### Exercise
A complete answer lists every line of the entries below where the string "learned" appears.

Stored data:
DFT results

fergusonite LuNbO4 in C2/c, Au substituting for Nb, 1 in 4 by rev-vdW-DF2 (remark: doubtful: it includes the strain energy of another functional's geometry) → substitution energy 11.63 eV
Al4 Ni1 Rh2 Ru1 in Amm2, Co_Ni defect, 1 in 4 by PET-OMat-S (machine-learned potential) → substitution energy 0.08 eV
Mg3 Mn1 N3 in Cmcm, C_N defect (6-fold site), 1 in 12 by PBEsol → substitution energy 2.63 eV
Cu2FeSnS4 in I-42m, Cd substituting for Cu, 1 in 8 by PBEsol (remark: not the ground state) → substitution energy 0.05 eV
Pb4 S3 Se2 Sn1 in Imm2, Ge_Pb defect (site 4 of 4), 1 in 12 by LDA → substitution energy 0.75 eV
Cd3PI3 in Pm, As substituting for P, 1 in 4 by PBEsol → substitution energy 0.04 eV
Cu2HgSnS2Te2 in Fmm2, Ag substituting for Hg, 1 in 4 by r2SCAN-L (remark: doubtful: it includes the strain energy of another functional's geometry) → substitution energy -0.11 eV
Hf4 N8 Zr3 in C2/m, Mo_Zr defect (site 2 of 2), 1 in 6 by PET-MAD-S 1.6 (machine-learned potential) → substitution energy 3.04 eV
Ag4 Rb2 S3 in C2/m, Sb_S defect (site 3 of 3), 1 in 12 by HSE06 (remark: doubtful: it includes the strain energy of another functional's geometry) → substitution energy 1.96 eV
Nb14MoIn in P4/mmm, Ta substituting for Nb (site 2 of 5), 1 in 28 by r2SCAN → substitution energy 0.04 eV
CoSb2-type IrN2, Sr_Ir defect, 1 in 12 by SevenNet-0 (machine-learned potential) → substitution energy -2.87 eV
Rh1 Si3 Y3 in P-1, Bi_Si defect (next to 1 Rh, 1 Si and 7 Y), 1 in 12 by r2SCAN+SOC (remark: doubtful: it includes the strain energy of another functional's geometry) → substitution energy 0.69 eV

### Expected answer
Al4 Ni1 Rh2 Ru1 in Amm2, Co_Ni defect, 1 in 4 by PET-OMat-S (machine-learned potential) → substitution energy 0.08 eV
Hf4 N8 Zr3 in C2/m, Mo_Zr defect (site 2 of 2), 1 in 6 by PET-MAD-S 1.6 (machine-learned potential) → substitution energy 3.04 eV
CoSb2-type IrN2, Sr_Ir defect, 1 in 12 by SevenNet-0 (machine-learned potential) → substitution energy -2.87 eV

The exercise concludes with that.